# About this exercise
Copy the lines below, beginning with the one that contains "At the DFT-HSE06" and continuing through the final line, exactly as written and with no other lines.

# Dataset excerpts
┄┄┄┄┄┄┄┄┄┄
Simulation summary

P42/nmc tetragonal HfO2, Er on 18.8% of cation sites, compensating O vacancies on 4.69% of O sites, zero stress, one Hf26Er6O61 special quasirandom structure (SQS) by hybrid DFT (HSE06) (remark: not checked against measurements; the tetragonal cell is distorted, and is tetragonal only on average; the cell is held, and may deform if free; nearer to cubic than to tetragonal) -> mean high-frequency relative permittivity 4.30
low-density amorphous InGaZnO4 (5.53 g/cm³), In atom (bonded to 5 O; 2.78 Å from the defect) at interstitial H (charge -1; as a hydroxyl; nearest metals Ga at 2.4 Å, In at 2.8 Å, In at 2.8 Å, Ga at 2.9 Å and Zn at 2.9 Å) by LAK on r²SCAN geometries (remark: such values missed their lab check, which had only other elements; a learned potential made the glass; it may ionize in a larger cell; metals trap two of the electrons, and in HSE06 such forms are almost never as stable as charge +1; includes a lasting rearrangement of the glass) -> C_Q(¹¹⁵In) -265 MHz
parallel bilayer of ZrS2 on H-MoTe2 in AbA BcA stacking, bottom-up stacking notation, uppercase anions, strained into a commensurate 1×1 cell by optB86b-vdW (remark: not checked against measurements; rough, as the gap is nearly or fully closed) -> potential step (top vacuum minus bottom vacuum) -453.1 mV, interlayer shear mode frequency in the rigid-layer approximation 19.4 1/cm, interlayer breathing mode frequency in the rigid-layer approximation 35.6 1/cm
oxygen interstitial (O_i) in amorphous In-Ga oxide with In:Ga = 2:1, site that forms a peroxide in charge state 0, with one O bonded to Ga at 1.96 and 2.23 Å and the other to Ga at 1.96 Å and In at 2.28 Å by DFT (r2SCAN) (remark: a learned potential made the glass; not checked against measurements, and a related check on crystals missed; the RPA puts such levels lower in energy; one site in one model) -> (0/2-) transition level below the conduction band 0.55 eV
GaAs (F-43m), P_Ga at the As core of the 90° Shockley partial dislocation, Burgers vector 1/6⟨112⟩, line along ⟨110⟩, glide plane (111), core structure: glide set, with the double-period reconstruction, one defect per 16.0 Å of line by HSE06 on r²SCAN geometries (remark: the same calculation in r2SCAN missed its lab check in Si; the core shifts or is rebuilt, so it depends on the defects' spacing) -> binding energy to the dislocation in charge state 0 (positive = attractive) 1.34 eV
a-InGaO (In:Ga = 1:2), O atom (bonded to 2 In and 1 Ga; 3.94 Å from the defect) at interstitial H (charge +1; as a hydroxyl; nearest metals Ga at 2.4 Å, In at 2.5 Å, Ga at 2.6 Å, In at 2.7 Å and Ga at 2.8 Å) by DFT (r2SCAN) (remark: such values missed their lab check; a learned potential made the glass) -> NQCC C_Q for ¹⁷O 5.57 MHz, asymmetry parameter η of the electric field gradient tensor 0.84
borophosphosilicate glass with three B and two P to 14 Si (modelled as Si28B6P4O75), reaction P=O + HF → P(F)-OH of one molecule with one P=O bond, at one 1.45 Å bond picked as typical, with the attacked P bonded to O at 1.45, O at 1.54, O at 1.57 and O at 1.60 Å, and the double bond's O to 1 P, with the molecule beside it, before it reacts by r²SCAN+rVV10 (remark: the glass is a bond-switching model) -> distance from the attacked P to the double bond's O 1.47 Å, distance of the molecule's fluorine atom from the attacked phosphorus atom 2.85 Å, F(molecule)–H(transferred) distance 0.96 Å, distance from the double bond's O to the transferred H 1.70 Å
Al3Ru2 (I4/mmm), oxygen trapped by the ruthenium vacancy by r²SCAN+rVV10 on rescaled r²SCAN geometries (remark: not checked against measurements) -> log10 of the vacancy-to-host-atom ratio at which half of the oxygen is trapped at 100 °C -36.9, log10 of the vacancy-to-host-atom ratio at which half of the oxygen is trapped at 400 °C -20.5, log10 of the vacancy-to-host-atom ratio at which half of the oxygen is trapped at 800 °C -12.9
amorphous In-Ga-Zn-O (In:Ga:Zn = 2:1:3), O atom (bonded to 2 In, 1 Ga and 1 Zn; to 2 In and 1 Ga without the defect; 3.03 Å from the defect) at an O vacancy (charge +2; the missing O was bonded to 2 In, 1 Ga and 1 Zn; nearest metals In at 2.2 Å, Ga at 2.3 Å, In at 2.3 Å, Zn at 2.9 Å and Zn at 3.4 Å) by DFT (r2SCAN) (remark: not checked against measurements; a learned potential made the glass; includes a lasting rearrangement of the glass; without the cell's charged background, about 0.2 eV higher per unit of positive charge; with the core hole its sign may differ) -> initial-state oxygen 1s core-electron binding energy minus its mean value in the film without defects -0.12 eV, initial-state O 1s core-level binding energy shift relative to the same atom in the defect-free structure 0.25 eV
COH adsorbed on Rh(111) by rev-vdW-DF2 (remark: this method missed its lab check) -> ΔE_form with CH4, H2O and H2 gases as the energy reference 0.84 eV
InAs (F-43m), B solute atom at an In lattice site, coherent TB on (111),, rotation twin, q = 0 by HSE06 on r²SCAN geometries (remark: not checked against measurements) -> E_seg at the site nearest the fault plane, negative for binding 0.043 eV, E_seg at the most stable site near the fault, negative for binding -0.019 eV
Cl atom loss from gaseous GaCl(OH)2 to form Ga(OH)2 by r²SCAN-D4//ωB97X-D3(BJ) (remark: not checked against measurements) -> 0 K bond dissociation energy 4.20 eV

- Pm-3m TlBr(110) on Pm-3m BaSnO3(110), fit 2: r2SCAN+rVV10 with HSE06 band edges valence band offset E_v(film) − E_v(substrate) 1.26 eV, conduction band offset E_c(film) − E_c(substrate) 0.529 eV
- Pm-3m Sr3BiN(110) on F-43m ZnS(110): r2SCAN+rVV10 work of separation W_sep 0.753 J/m², shortest film–substrate distance 2.58 angstrom, interface dipole Δ -2.12 eV
- Fm-3m Cs2PbCl6(111) on P63/mmc MoTe2(0001): r2SCAN+rVV10 with HSE06 band edges valence band offset E_v(film) − E_v(substrate) -1.98 eV, conduction band offset E_c(film) − E_c(substrate) -0.767 eV
- AlGaAs₂(001)/lanthanum interface: DFT (r2SCAN) γ_int -3.17 J/m²
- tetragonal iridium oxide (100) covered by tungsten(110) (Im-3m): r2SCAN+rVV10 work of separation W_sep 5.02 J/m², shortest film–substrate distance 2.03 angstrom, contact potential difference -1.18 eV
- 2D heterostructure PbFI/palladium diselenide: r2SCAN+rVV10 with HSE06 band edges (remark: this method failed a lab check: barrier for holes) valence band offset E_v(bottom layer) − E_v(top layer) 1.03 eV
- interface of calcium hafnate with LaGa₀.₂₅Sc₀.₇₅O₃, pseudomorphic on SrTiO₃(001): a dielectric-dependent hybrid + SOC valence band offset E_v(first layer) − E_v(second layer) -0.463 eV, computed bandgap of the first layer 6.71 eV, computed bandgap of the second layer 6.41 eV
- β-Al0.25In0.5Ga1.25O3/β-In0.25Ga1.75O3 on β-In0.5Ga1.5O3(001): a dielectric-dependent hybrid + SOC (remark: this method failed a lab check: barrier for holes) valence band offset E_v(first layer) − E_v(second layer) 0.104 eV
- orthorhombic yttrium fluoride (010) covered by cubic Ti₃AlC(100): r2SCAN+rVV10 (remark: this method failed a lab check: work of separation) work of separation W_sep 0.798 J/m²
- rhombohedral CaSnF₆(01-12) on hexagonal indium nitride (10-10): r2SCAN+rVV10 with HSE06 band edges valence band offset E_v(film) − E_v(substrate) -4.77 eV, conduction band offset E_c(film) − E_c(substrate) 2.51 eV
- cubic cobalt(110)/hexagonal molybdenum ditelluride (0001) contact: r2SCAN+rVV10 with HSE06 band edges (remark: this method failed a lab check: a barrier's change between two metals on one substrate) n-SBH 0.407 eV, p-SBH 0.801 eV
- P4/nmm NdOCl(001) on I-42d CdSnP2(100): r2SCAN+rVV10 work of separation W_sep 0.509 J/m², shortest film–substrate distance 3.09 angstrom, interface dipole Δ 0.229 eV
- tetragonal digallium pentatelluride (100) on cubic calcium fluoride (111): r2SCAN+rVV10 with HSE06 band edges valence band offset E_v(film) − E_v(substrate) 3.82 eV, conduction band offset E_c(film) − E_c(substrate) -4.18 eV
- Rh2Ge on SiGe(001): r2SCAN with HSE06 band edges n-SBH 0.940 eV, p-SBH 0.0946 eV
- P6/mmm LaCu2(10-11) on Cmcm InPO4(011): r2SCAN+rVV10 (remark: this method failed a lab check: work of separation) work of separation W_sep 2.13 J/m²
- LaOCl on ZrNI: r2SCAN+rVV10 interfacial binding energy (E_b) 12.1 meV Å⁻², interlayer distance 3.53 angstrom, interface dipole Δ -0.0293 eV
- tetragonal Nb₄N₅(001)/cubic RuGe(100) contact: r2SCAN+rVV10 with HSE06 band edges (remark: this method failed a lab check: a barrier's change between two metals on one substrate) n-SBH 0.349 eV, p-SBH 0.200 eV
- tetragonal cadmium diarsenide (110) covered by tetragonal titanium aluminide (101): r2SCAN+rVV10 (remark: this method failed a lab check: work of separation) work of separation W_sep 1.96 J/m²
- orthorhombic tetraindium triselenide (010) covered by hexagonal carbon(0001): r2SCAN+rVV10 (remark: this method failed a lab check: work of separation) work of separation W_sep 0.173 J/m²
- chromium trioxide (CrO₃) (Ama2): r2SCAN+rVV10 r2SCAN+rVV10 work of adhesion W_ad with Au(111) 0.32 J/m²
- I4/mmm WSi2(001) on P-3m1 ZrSe2(0001): r2SCAN+rVV10 (remark: this method failed a lab check: work of separation) work of separation W_sep 0.757 J/m²
- Heusler ScNi₂In: DFT (r2SCAN) computed energy gap 0.00 eV
- trigonal zirconium disulfide (0001) covered by orthorhombic SrCaGe(001): r2SCAN+rVV10 work of separation W_sep 1.08 J/m², shortest film–substrate distance 2.79 angstrom, interface dipole Δ -2.84 eV
- 2D heterostructure CaFI/tungsten diselenide: HSE06 with r2SCAN's spin-orbit shift computed bandgap of the bottom layer 1.72 eV, computed bandgap of the top layer 5.25 eV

Simulation summary

| formula | symmetry | method | result |
|---|---|---|---|
| Rh2InGe | Pmmn | r2SCAN | average Bader volume per Rh atom 18.4 Å^3; average Bader volume per In atom 18.5 Å^3; average Bader volume per Ge atom 13.4 Å^3 |
| Na2CaMnAl2(PO4)2(OH)2F4 | P-1 | r²SCAN+U | average Bader volume per Na atom 8.3 Å^3; average Bader volume per Ca atom 11.8 Å^3; average Bader volume per Mn atom 10.1 Å^3; average Bader volume per Al atom 3.1 Å^3; average Bader volume per H atom 1.5 Å^3; average Bader volume per P atom 2.7 Å^3 |
| BiSn3Te4 | R-3m | r²SCAN+rVV10 | average Bader volume per Bi atom 28.9 Å^3; average Bader volume per Sn atom 26.2 Å^3; average Bader volume per Te atom 36.7 Å^3 |
| Ti2Pd4Pt | C2/m | r2SCAN | average Bader volume per Ti atom 9.6 Å^3; average Bader volume per Pd atom 16.8 Å^3; average Bader volume per Pt atom 18.5 Å^3 |
| Ca3Y | P-6m2 | r2SCAN | average Bader volume per Ca atom 30.4 Å^3; average Bader volume per Y atom 62.1 Å^3 |
| Rb3Sr2UTe6 | C2/m | r²SCAN+rVV10 | average Bader volume per Rb atom 30.5 Å^3; average Bader volume per Sr atom 20.8 Å^3; average Bader volume per U atom 22.2 Å^3; average Bader volume per Te atom 53.8 Å^3 |
| Hf3Pd3Al2 | P63/mcm | r2SCAN | average Bader volume per Hf atom 15.8 Å^3; average Bader volume per Pd atom 24.1 Å^3; average Bader volume per Al atom 9.8 Å^3 |
| HoFe2B2 | I4/mmm | r2SCAN | average Bader volume per Ho atom 13.7 Å^3; average Bader volume per Fe atom 10.9 Å^3; average Bader volume per B atom 11.2 Å^3 |
| CuCdCr4Se8 | F-43m | r2SCAN | average Bader volume per Cu atom 15.8 Å^3; average Bader volume per Cd atom 20.7 Å^3; average Bader volume per Cr atom 10.8 Å^3; average Bader volume per Se atom 27.3 Å^3 |
| Sc5SnSe4 | I4/m | r2SCAN | average Bader volume per Sc atom 11.8 Å^3; average Bader volume per Sn atom 35.4 Å^3; average Bader volume per Se atom 30.0 Å^3 |
| Ba2FeO4 | P21/c | r²SCAN+U | average Bader volume per Ba atom 23.8 Å^3; average Bader volume per Fe atom 8.8 Å^3; average Bader volume per O atom 15.7 Å^3 |
| Cu2CdGeTe2Se2 | C2 | r²SCAN+rVV10 | average Bader volume per Cu atom 16.1 Å^3; average Bader volume per Cd atom 22.6 Å^3; average Bader volume per Ge atom 18.9 Å^3; average Bader volume per Te atom 35.6 Å^3; average Bader volume per Se atom 29.1 Å^3 |
| Ag4BiSb | F-43m | r2SCAN | average Bader volume per Ag atom 18.6 Å^3; average Bader volume per Bi atom 26.3 Å^3; average Bader volume per Sb atom 26.9 Å^3 |
| Hf2NiRuSb2 | I-42d | r2SCAN | average Bader volume per Hf atom 14.9 Å^3; average Bader volume per Ni atom 16.3 Å^3; average Bader volume per Ru atom 21.3 Å^3; average Bader volume per Sb atom 25.3 Å^3 |
| Hf2Cu2Zn15 | R-3m | r2SCAN | average Bader volume per Hf atom 16.6 Å^3; average Bader volume per Cu atom 14.2 Å^3; average Bader volume per Zn atom 14.0 Å^3 |
| ordered Zr0.5Ti0.5Ga | Pmmm | r2SCAN | average Bader volume per Zr atom 16.1 Å^3; average Bader volume per Ti atom 12.2 Å^3; average Bader volume per Ga atom 20.1 Å^3 |
| U6Mn | I4/mcm | r2SCAN | average Bader volume per U atom 20.6 Å^3; average Bader volume per Mn atom 13.6 Å^3 |
| LaYIn4 | F-43m | r2SCAN | average Bader volume per La atom 25.9 Å^3; average Bader volume per Y atom 20.2 Å^3; average Bader volume per In atom 27.8 Å^3 |
| KCuHfSe2S | Cmcm | r2SCAN | average Bader volume per K atom 20.5 Å^3; average Bader volume per Cu atom 13.1 Å^3; average Bader volume per Hf atom 12.9 Å^3; average Bader volume per Se atom 32.6 Å^3; average Bader volume per S atom 25.3 Å^3 |
| Hf2MnAl3 | R-3m | r2SCAN | average Bader volume per Hf atom 17.1 Å^3; average Bader volume per Mn atom 18.8 Å^3; average Bader volume per Al atom 16.2 Å^3 |
| LiUGeO5 | C2/c | r²SCAN+U | average Bader volume per Li atom 3.9 Å^3; average Bader volume per U atom 15.6 Å^3; average Bader volume per Ge atom 7.7 Å^3; average Bader volume per O atom 16.7 Å^3 |
| Sc3Cu4Ge2Si2 | Immm | r2SCAN | average Bader volume per Sc atom 11.1 Å^3; average Bader volume per Cu atom 13.8 Å^3; average Bader volume per Ge atom 22.5 Å^3; average Bader volume per Si atom 17.1 Å^3 |
| Lu3Y13O24 | C2 | r2SCAN | average Bader volume per Lu atom 12.5 Å^3; average Bader volume per Y atom 12.9 Å^3; average Bader volume per O atom 16.0 Å^3 |
| Ba2GaTiS5 | Cmc21 | r²SCAN+rVV10 | average Bader volume per Ba atom 25.3 Å^3; average Bader volume per Ga atom 12.6 Å^3; average Bader volume per Ti atom 10.7 Å^3; average Bader volume per S atom 28.9 Å^3 |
According to HSE03, Sn2SiGe3 in No. 156 has a DOS within ~0.2 eV of EF of 0.029 states/eV per atom.
At the HISS+SOC level, AuPd2Sn in No. 119 (with the lattice vectors of AuAg2Sn) shows a DOS within ~0.2 eV of EF of 0.358 states/eV per atom and a mean magnitude of the group velocity on the Fermi surface of 10.49 10⁵ m/s.
At the DFT-r2SCAN level, CaPdGa2Ge in No. 107 shows a DOS within ~0.2 eV of EF of 0.296 states/eV per atom.
According to DFT-r2SCAN, ordered Ta1.5Nb0.5W in No. 123 has a DOS within ~0.2 eV of EF of 0.932 states/eV per atom.
At the vdW-DF3-opt2 level, Y2PtPd in No. 225 shows a DOS within ~0.2 eV of EF of 0.582 states/eV per atom and a mean magnitude of the group velocity on the Fermi surface of 6.512 10⁵ m/s.
At the DFT-PBEsol level, Ta2CrFe in Fm-3m (+1% biaxial strain in the (001) plane) shows a DOS within ~0.2 eV of EF of 0.511 states/eV per atom, a mean magnitude of the group velocity on the Fermi surface of 2.920 10⁵ m/s, an E_strained − E_unstrained of 4.576 meV per atom and a mean in-plane stress (negative in compression) of 5.141 GPa.
At the r²SCAN+rVV10 level, Mg3Zr in P4/mmm shows a DOS within ~0.2 eV of EF of 0.583 states/eV per atom and a mean magnitude of the group velocity on the Fermi surface of 5.210 10⁵ m/s.
At the rVV10 level, SrAuZnGa2 in No. 119 shows a DOS within ~0.2 eV of EF of 0.461 states/eV per atom.
According to mBEEF, CaSi3Ge in Fmm2 has a DOS within ~0.2 eV of EF of 0.314 states/eV per atom.
According to mBEEF, IrRuSi2 in No. 31 has a DOS within ~0.2 eV of EF of 0.265 states/eV per atom.
According to AM05, Sc3Ga in No. 139 has a DOS within ~0.2 eV of EF of 1.228 states/eV per atom and a mean magnitude of the group velocity on the Fermi surface of 1.798 10⁵ m/s.
According to DFT-HSE06, Co2Al2Ge in No. 164 has a DOS within ~0.2 eV of EF of 0.434 states/eV per atom, a shear modulus (VRH average) of 100.5 GPa, a VRH Young's modulus of 251.9 GPa, a C11 of 303.9 GPa, a C12 of 127.2 GPa and a C13 of 89.60 GPa.
According to DFT-r2SCAN, ordered In0.5Ga0.5 in No. 123 has a DOS within ~0.2 eV of EF of 0.391 states/eV per atom.
According to DFT-r2SCAN, VCuAl in No. 129 has a DOS within ~0.2 eV of EF of 0.461 states/eV per atom, a free-carrier plasma energy averaged over all directions of 4.626 eV, a basal-plane Drude plasma energy ħω_p of 5.476 eV, a Drude plasma energy ħω_p along the c axis of 2.057 eV, a ρ × λ (directional average) of 11.55 10⁻¹⁶ Ω m² and an in-plane ρ0 × λ (⊥ c) of 8.237 10⁻¹⁶ Ω m².
According to DFT-r2SCAN, A15 Ti3Pt (under 1.5 GPa pressure) has a DOS within ~0.2 eV of EF of 1.171 states/eV per atom.
According to DFT-HSE06, BaSrPtCl in No. 11 has a DOS within ~0.2 eV of EF of 0.294 states/eV per atom, a shear modulus (VRH average) of 12.77 GPa, a VRH Young's modulus of 33.77 GPa, a ν_VRH of 0.323, a polycrystalline longitudinal sound velocity of 2.843 km s⁻¹ and a polycrystalline transverse sound velocity of 1.455 km s⁻¹.
According to DFT-PBEsol, V2PdGa in No. 123 has a DOS within ~0.2 eV of EF of 0.928 states/eV per atom, a mean magnitude of the group velocity on the Fermi surface of 3.331 10⁵ m/s, a C11 of 208.8 GPa, a C12 of 220.0 GPa, a C13 of 144.7 GPa and a C33 of 284.2 GPa.
According to vdW-DF2, Sb3GaN2As2 in No. 38 has a DOS within ~0.2 eV of EF of 0.156 states/eV per atom.
According to DFT-r2SCAN, CaGeN in No. 129 (+3% strain applied along the [001] axis) has a DOS within ~0.2 eV of EF of 0.166 states/eV per atom, an E_strained − E_unstrained of 11.04 meV per atom and a tension-positive uniaxial stress of 7.053 GPa.
According to DFT-PBEsol, LaRu2Zn2C in No. 123 has a DOS within ~0.2 eV of EF of 0.519 states/eV per atom, a shear modulus (VRH average) of 94.24 GPa, a VRH Young's modulus of 237.3 GPa, a C11 of 358.1 GPa, a C12 of 104.7 GPa and a C13 of 85.11 GPa.
According to DFT (LDA), Cu in No. 166 has a DOS within ~0.2 eV of EF of 0.290 states/eV per atom and a mean magnitude of the group velocity on the Fermi surface of 10.46 10⁵ m/s.
At the DFT-r2SCAN level, Zr3Au in No. 123 shows a DOS within ~0.2 eV of EF of 0.731 states/eV per atom, a mean magnitude of the group velocity on the Fermi surface of 3.037 10⁵ m/s, a shear modulus (VRH average) of 45.41 GPa, a VRH Young's modulus of 120.3 GPa, a C11 of 183.2 GPa and a C12 of 59.14 GPa.
According to SCAN, D022 TaAl3 in No. 139 (under biaxial strain of +2% in the (001) plane, other dimensions fixed) has a DOS within ~0.2 eV of EF of 0.160 states/eV per atom, a mean magnitude of the group velocity on the Fermi surface of 3.241 10⁵ m/s, an E_strained − E_unstrained of 13.55 meV per atom and a mean in-plane stress (negative in compression) of 6.613 GPa.
According to AM05, Cu2ZnSiO4 in No. 82 has a DOS within ~0.2 eV of EF of 0.554 states/eV per atom.
According to DFT-HSE06, PbSi3Ge4 in No. 156 has a DOS within ~0.2 eV of EF of 0.110 states/eV per atom.
According to optB86b-vdW, YZr2B6 in No. 191 has a DOS within ~0.2 eV of EF of 0.174 states/eV per atom.
At the DFT-HSE06 level, WTi4 in No. 12 (with the lattice vectors of WMo4) shows a DOS within ~0.2 eV of EF of 0.820 states/eV per atom.
At the MS2 level, W2N in No. 194 ((0001) in-plane biaxial strain of -0.8%) shows a DOS within ~0.2 eV of EF of 0.571 states/eV per atom.
At the DFT-r2SCAN level, FeNbF6 in No. 225 shows a DOS within ~0.2 eV of EF of 0.603 states/eV per atom, a spin polarization P close to the Fermi level of -100 % and a largest local spin magnetic moment μ_spin of 3.696 Bohr magnetons.
According to DFT-PBEsol, Ca2Zn2SiGa in No. 187 has a DOS within ~0.2 eV of EF of 0.442 states/eV per atom, a shear modulus (VRH average) of 43.30 GPa, a VRH Young's modulus of 102.8 GPa, a C11 of 151.2 GPa, a C12 of 29.30 GPa and a C13 of 33.09 GPa.
At the DFT-r2SCAN level, Fe6SiGe2 in P-62m shows a DOS within ~0.2 eV of EF of 0.349 states/eV per atom, a spin polarization P close to the Fermi level of -54.10 %, a shear modulus (VRH average) of 66.65 GPa, a VRH Young's modulus of 177.4 GPa, a C11 of 267.6 GPa and a C12 of 150.1 GPa.
At the DFT-PBEsol level, Na2RuBr6 in No. 225 shows a DOS within ~0.2 eV of EF of 0.498 states/eV per atom, a spin polarization P close to the Fermi level of -94.82 % and a largest local spin magnetic moment μ_spin of 1.297 Bohr magnetons.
┄┄┄┄┄┄┄┄┄┄
# Result for this task
At the DFT-HSE06 level, WTi4 in No. 12 (with the lattice vectors of WMo4) shows a DOS within ~0.2 eV of EF of 0.820 states/eV per atom.
At the MS2 level, W2N in No. 194 ((0001) in-plane biaxial strain of -0.8%) shows a DOS within ~0.2 eV of EF of 0.571 states/eV per atom.
At the DFT-r2SCAN level, FeNbF6 in No. 225 shows a DOS within ~0.2 eV of EF of 0.603 states/eV per atom, a spin polarization P close to the Fermi level of -100 % and a largest local spin magnetic moment μ_spin of 3.696 Bohr magnetons.
According to DFT-PBEsol, Ca2Zn2SiGa in No. 187 has a DOS within ~0.2 eV of EF of 0.442 states/eV per atom, a shear modulus (VRH average) of 43.30 GPa, a VRH Young's modulus of 102.8 GPa, a C11 of 151.2 GPa, a C12 of 29.30 GPa and a C13 of 33.09 GPa.
At the DFT-r2SCAN level, Fe6SiGe2 in P-62m shows a DOS within ~0.2 eV of EF of 0.349 states/eV per atom, a spin polarization P close to the Fermi level of -54.10 %, a shear modulus (VRH average) of 66.65 GPa, a VRH Young's modulus of 177.4 GPa, a C11 of 267.6 GPa and a C12 of 150.1 GPa.
At the DFT-PBEsol level, Na2RuBr6 in No. 225 shows a DOS within ~0.2 eV of EF of 0.498 states/eV per atom, a spin polarization P close to the Fermi level of -94.82 % and a largest local spin magnetic moment μ_spin of 1.297 Bohr magnetons.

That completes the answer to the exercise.